__What to do__: From the data below, copy exactly the lines that lie between the one holding "Compound, Space group, Method, n" and the one holding "Q: What does ML-r²SCANh", including both, and nothing more.

[Collected data]

::::

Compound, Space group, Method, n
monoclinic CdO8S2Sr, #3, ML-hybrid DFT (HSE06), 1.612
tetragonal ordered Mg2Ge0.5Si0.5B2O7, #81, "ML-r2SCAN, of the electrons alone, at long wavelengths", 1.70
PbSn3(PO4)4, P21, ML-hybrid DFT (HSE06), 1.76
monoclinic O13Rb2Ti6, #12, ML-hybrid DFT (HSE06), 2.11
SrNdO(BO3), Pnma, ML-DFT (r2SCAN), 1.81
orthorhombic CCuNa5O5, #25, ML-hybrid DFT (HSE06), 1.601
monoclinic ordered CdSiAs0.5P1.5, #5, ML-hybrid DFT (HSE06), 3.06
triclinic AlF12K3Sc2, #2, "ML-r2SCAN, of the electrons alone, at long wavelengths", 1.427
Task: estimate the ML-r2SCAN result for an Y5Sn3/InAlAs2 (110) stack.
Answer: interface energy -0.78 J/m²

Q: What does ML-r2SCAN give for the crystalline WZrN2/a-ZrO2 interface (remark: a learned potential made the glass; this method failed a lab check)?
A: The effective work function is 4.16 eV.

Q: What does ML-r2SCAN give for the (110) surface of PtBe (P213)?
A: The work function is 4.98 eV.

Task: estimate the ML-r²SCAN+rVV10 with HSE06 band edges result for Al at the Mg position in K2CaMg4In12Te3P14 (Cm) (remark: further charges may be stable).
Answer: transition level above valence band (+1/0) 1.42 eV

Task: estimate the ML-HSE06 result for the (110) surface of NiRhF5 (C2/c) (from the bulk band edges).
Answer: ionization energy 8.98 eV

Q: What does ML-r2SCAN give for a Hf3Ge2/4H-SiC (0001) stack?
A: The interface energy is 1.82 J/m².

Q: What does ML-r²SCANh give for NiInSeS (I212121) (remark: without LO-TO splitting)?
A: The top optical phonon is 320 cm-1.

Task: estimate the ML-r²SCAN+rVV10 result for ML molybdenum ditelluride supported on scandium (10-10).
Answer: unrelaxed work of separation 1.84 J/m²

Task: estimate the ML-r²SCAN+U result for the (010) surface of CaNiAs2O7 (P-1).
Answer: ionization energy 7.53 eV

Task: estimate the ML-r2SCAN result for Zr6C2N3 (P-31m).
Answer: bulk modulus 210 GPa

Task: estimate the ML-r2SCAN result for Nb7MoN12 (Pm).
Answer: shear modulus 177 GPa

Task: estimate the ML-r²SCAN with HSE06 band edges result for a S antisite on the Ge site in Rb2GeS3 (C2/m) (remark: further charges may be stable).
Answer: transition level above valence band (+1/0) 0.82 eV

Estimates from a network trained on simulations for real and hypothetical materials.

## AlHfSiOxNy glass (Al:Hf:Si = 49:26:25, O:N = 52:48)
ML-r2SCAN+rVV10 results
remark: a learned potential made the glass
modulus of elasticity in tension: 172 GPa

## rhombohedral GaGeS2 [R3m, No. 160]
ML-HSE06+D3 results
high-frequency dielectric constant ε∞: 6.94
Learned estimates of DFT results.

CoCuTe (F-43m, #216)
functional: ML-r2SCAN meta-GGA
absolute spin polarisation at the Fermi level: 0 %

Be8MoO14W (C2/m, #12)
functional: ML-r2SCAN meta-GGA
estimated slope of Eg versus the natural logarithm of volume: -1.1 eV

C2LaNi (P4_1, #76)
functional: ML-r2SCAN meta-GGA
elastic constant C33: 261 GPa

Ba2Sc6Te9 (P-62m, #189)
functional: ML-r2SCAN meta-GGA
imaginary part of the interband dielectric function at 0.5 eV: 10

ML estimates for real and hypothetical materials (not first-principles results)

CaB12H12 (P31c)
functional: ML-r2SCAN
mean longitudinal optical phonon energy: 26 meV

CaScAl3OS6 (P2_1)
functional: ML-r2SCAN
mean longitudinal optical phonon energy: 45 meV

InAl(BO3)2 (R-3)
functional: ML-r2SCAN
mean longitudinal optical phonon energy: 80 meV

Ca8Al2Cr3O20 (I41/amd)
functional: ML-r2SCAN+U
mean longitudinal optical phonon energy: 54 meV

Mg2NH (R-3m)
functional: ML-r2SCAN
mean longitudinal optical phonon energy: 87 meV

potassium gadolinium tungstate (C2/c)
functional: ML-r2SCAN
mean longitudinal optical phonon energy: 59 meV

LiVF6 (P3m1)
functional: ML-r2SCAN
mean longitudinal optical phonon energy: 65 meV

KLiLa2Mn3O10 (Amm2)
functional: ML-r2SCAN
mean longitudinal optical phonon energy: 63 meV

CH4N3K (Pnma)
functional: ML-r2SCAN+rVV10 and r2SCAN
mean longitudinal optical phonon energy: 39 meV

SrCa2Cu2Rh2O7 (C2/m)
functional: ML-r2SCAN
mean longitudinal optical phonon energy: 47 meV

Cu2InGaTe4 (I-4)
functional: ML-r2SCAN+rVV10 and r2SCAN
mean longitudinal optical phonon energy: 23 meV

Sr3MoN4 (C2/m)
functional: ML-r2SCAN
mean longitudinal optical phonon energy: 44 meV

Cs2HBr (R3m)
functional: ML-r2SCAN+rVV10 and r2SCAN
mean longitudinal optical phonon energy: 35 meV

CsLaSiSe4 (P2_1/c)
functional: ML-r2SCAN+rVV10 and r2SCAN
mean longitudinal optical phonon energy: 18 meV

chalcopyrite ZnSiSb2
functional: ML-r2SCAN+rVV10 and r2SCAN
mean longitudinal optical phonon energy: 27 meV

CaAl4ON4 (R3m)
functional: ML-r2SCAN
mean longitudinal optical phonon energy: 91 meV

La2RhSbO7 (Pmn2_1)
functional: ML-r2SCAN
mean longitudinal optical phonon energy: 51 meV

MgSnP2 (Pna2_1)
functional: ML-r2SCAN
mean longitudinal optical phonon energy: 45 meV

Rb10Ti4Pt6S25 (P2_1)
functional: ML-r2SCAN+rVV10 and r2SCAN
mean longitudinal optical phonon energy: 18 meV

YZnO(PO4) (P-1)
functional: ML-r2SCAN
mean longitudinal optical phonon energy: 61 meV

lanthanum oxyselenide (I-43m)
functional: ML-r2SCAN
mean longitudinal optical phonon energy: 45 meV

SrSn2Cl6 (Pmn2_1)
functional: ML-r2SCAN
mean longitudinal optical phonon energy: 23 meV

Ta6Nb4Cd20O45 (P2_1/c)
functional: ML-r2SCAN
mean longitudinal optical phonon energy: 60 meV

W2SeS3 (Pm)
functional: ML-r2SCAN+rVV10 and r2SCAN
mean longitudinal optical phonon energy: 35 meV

::::

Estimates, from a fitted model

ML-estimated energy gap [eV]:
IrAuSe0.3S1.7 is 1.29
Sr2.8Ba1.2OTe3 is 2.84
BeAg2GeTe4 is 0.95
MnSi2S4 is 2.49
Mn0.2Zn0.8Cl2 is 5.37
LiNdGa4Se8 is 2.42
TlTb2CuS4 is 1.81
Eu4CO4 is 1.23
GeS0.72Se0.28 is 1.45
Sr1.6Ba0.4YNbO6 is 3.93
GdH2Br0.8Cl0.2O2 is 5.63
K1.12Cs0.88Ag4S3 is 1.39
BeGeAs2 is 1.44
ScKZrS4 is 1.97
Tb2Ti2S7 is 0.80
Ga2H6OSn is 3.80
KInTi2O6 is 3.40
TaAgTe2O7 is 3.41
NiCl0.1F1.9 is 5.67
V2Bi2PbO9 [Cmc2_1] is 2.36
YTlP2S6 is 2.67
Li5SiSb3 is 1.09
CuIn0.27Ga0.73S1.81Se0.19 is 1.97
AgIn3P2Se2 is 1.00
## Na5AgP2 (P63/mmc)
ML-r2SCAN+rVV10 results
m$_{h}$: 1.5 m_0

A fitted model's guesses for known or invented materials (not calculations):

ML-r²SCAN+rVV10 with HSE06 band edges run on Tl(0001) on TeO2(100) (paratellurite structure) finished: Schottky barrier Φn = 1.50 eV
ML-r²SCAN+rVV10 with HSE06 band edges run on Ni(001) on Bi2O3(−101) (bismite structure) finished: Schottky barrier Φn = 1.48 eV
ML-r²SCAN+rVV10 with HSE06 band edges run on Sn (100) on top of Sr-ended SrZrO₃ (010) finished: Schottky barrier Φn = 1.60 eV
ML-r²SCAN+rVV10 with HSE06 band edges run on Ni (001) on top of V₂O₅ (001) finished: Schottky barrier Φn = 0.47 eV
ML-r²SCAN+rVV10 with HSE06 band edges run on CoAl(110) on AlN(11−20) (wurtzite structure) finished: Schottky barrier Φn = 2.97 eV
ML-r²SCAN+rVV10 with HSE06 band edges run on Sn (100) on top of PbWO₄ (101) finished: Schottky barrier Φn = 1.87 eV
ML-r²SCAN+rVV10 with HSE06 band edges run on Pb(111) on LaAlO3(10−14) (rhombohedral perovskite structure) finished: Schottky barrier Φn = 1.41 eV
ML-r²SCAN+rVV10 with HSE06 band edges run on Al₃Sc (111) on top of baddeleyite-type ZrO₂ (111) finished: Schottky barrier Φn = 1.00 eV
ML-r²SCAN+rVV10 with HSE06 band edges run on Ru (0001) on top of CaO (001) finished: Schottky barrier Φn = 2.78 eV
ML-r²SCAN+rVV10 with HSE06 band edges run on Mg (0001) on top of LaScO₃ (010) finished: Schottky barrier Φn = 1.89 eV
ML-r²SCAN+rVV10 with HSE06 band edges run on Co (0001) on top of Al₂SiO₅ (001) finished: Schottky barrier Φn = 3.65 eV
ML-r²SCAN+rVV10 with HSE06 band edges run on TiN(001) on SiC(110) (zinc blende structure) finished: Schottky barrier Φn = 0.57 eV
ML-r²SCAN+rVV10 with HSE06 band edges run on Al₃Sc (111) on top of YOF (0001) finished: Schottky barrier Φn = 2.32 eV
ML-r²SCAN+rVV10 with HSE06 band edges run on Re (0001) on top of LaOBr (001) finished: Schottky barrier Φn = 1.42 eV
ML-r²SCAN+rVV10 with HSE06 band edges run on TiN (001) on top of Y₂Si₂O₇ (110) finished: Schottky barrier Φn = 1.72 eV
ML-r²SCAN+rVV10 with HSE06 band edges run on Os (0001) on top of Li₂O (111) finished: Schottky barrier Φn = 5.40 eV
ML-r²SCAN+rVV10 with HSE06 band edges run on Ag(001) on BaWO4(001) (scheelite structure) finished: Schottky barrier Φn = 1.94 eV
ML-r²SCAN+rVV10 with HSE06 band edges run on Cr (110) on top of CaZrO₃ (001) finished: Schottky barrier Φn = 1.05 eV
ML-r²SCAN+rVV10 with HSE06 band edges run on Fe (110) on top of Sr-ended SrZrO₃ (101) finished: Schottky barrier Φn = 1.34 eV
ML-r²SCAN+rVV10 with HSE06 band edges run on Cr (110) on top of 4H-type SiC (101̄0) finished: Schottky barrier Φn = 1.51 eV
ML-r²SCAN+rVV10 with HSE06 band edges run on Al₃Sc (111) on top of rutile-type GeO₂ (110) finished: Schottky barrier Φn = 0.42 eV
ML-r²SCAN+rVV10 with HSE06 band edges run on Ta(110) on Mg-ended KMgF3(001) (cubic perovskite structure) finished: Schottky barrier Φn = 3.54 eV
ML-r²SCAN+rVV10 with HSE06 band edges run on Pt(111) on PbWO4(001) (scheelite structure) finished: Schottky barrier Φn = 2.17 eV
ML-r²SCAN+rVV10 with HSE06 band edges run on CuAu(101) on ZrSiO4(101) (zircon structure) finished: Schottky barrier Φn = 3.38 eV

::::

__Exercise solution__:
Compound, Space group, Method, n
monoclinic CdO8S2Sr, #3, ML-hybrid DFT (HSE06), 1.612
tetragonal ordered Mg2Ge0.5Si0.5B2O7, #81, "ML-r2SCAN, of the electrons alone, at long wavelengths", 1.70
PbSn3(PO4)4, P21, ML-hybrid DFT (HSE06), 1.76
monoclinic O13Rb2Ti6, #12, ML-hybrid DFT (HSE06), 2.11
SrNdO(BO3), Pnma, ML-DFT (r2SCAN), 1.81
orthorhombic CCuNa5O5, #25, ML-hybrid DFT (HSE06), 1.601
monoclinic ordered CdSiAs0.5P1.5, #5, ML-hybrid DFT (HSE06), 3.06
triclinic AlF12K3Sc2, #2, "ML-r2SCAN, of the electrons alone, at long wavelengths", 1.427
Task: estimate the ML-r2SCAN result for an Y5Sn3/InAlAs2 (110) stack.
Answer: interface energy -0.78 J/m²

Q: What does ML-r2SCAN give for the crystalline WZrN2/a-ZrO2 interface (remark: a learned potential made the glass; this method failed a lab check)?
A: The effective work function is 4.16 eV.

Q: What does ML-r2SCAN give for the (110) surface of PtBe (P213)?
A: The work function is 4.98 eV.

Task: estimate the ML-r²SCAN+rVV10 with HSE06 band edges result for Al at the Mg position in K2CaMg4In12Te3P14 (Cm) (remark: further charges may be stable).
Answer: transition level above valence band (+1/0) 1.42 eV

Task: estimate the ML-HSE06 result for the (110) surface of NiRhF5 (C2/c) (from the bulk band edges).
Answer: ionization energy 8.98 eV

Q: What does ML-r2SCAN give for a Hf3Ge2/4H-SiC (0001) stack?
A: The interface energy is 1.82 J/m².

Q: What does ML-r²SCANh give for NiInSeS (I212121) (remark: without LO-TO splitting)?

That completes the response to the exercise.